## Your task
Give the number of lines below that hold the string "harmonic", and nothing more.

## Data for review
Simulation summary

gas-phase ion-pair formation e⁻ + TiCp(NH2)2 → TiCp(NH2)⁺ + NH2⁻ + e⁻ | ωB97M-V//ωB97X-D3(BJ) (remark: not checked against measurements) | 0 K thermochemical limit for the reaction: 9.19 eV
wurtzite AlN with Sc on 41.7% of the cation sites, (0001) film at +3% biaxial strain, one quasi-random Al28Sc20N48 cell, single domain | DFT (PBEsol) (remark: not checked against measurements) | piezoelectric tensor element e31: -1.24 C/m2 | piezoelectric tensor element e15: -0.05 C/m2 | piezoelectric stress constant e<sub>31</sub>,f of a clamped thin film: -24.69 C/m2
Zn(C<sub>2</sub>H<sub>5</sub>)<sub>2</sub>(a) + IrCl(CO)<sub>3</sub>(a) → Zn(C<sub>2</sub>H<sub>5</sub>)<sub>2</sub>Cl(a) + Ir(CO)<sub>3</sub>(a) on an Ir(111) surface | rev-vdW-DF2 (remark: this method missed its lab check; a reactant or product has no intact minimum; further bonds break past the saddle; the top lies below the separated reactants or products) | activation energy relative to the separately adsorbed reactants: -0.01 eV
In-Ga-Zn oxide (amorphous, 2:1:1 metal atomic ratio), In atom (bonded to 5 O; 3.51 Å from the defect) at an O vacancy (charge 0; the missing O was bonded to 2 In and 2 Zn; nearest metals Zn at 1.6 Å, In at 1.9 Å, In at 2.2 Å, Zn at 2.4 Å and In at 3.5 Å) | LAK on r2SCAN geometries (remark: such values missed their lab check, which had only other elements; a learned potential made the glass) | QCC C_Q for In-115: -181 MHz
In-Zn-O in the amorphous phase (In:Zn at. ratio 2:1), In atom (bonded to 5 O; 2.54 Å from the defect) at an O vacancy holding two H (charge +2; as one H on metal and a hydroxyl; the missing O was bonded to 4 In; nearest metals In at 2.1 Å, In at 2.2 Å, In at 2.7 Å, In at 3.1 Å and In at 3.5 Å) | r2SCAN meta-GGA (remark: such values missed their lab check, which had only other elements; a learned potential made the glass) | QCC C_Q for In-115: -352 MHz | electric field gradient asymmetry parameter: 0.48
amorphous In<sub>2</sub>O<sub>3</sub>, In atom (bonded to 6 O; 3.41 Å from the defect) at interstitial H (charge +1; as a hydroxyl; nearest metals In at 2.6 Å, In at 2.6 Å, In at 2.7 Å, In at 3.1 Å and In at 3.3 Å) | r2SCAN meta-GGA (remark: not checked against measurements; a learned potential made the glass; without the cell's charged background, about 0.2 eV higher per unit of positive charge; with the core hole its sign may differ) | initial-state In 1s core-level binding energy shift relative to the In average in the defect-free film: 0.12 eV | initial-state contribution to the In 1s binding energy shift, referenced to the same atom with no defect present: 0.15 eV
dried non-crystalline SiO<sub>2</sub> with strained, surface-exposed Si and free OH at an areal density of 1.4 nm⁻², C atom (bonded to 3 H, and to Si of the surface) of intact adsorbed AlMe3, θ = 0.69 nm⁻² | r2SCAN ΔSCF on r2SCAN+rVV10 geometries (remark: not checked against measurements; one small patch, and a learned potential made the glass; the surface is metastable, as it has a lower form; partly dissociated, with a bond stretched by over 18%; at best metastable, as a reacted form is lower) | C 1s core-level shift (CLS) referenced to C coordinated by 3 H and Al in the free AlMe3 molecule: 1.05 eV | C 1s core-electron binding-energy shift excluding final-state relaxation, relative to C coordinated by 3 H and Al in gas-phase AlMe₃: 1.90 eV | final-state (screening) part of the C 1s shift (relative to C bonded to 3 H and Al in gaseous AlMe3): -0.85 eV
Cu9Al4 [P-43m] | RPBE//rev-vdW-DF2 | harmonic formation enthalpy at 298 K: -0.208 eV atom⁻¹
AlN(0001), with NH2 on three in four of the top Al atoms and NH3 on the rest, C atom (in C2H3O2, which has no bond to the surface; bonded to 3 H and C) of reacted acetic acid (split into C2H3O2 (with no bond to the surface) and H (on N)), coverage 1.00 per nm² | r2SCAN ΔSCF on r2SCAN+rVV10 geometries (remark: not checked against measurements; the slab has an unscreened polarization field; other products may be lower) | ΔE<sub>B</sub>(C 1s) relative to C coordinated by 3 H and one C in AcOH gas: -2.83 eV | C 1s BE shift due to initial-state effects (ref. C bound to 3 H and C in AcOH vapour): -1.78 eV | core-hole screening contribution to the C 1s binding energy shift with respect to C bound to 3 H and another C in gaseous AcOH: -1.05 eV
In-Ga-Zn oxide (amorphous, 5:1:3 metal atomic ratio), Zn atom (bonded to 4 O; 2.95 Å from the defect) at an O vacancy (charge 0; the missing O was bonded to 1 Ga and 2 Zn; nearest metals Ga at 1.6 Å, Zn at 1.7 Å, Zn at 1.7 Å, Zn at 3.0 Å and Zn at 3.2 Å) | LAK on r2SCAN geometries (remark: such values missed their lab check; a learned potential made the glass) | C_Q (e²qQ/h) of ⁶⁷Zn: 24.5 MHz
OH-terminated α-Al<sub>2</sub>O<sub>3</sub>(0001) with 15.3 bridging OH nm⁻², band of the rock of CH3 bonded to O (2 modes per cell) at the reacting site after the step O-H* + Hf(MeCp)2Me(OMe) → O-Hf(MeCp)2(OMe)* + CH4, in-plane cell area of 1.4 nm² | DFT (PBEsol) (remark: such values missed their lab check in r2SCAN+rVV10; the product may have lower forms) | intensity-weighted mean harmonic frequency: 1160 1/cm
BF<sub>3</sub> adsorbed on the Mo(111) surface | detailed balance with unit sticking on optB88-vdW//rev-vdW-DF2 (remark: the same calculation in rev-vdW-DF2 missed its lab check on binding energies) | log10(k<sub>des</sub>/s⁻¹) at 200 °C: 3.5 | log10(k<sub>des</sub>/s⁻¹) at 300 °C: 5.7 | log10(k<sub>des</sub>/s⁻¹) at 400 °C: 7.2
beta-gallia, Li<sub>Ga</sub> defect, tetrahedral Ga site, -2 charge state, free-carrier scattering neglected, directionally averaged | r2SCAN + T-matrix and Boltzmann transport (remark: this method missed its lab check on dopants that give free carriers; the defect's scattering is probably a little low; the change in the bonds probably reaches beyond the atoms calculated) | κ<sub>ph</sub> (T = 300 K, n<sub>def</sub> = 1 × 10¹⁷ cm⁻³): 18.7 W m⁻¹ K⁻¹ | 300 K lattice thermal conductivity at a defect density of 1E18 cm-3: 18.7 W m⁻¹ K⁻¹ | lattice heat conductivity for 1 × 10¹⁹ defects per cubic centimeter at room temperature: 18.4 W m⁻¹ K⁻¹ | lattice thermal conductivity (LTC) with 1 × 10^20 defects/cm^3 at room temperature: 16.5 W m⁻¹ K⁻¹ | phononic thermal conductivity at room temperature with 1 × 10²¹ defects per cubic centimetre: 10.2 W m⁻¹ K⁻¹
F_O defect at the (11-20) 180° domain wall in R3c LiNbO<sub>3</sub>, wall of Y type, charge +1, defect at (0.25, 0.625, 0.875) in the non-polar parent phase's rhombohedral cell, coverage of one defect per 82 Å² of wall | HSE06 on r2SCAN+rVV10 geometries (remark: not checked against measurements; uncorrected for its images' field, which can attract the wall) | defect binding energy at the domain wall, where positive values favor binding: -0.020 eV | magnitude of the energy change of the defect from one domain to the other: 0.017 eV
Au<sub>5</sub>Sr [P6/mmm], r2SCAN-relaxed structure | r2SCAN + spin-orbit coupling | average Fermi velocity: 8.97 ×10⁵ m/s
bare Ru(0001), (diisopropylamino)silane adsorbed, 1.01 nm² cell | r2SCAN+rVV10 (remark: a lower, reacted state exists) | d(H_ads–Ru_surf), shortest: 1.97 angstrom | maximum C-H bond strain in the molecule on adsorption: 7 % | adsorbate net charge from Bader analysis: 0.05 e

## Result of this task
2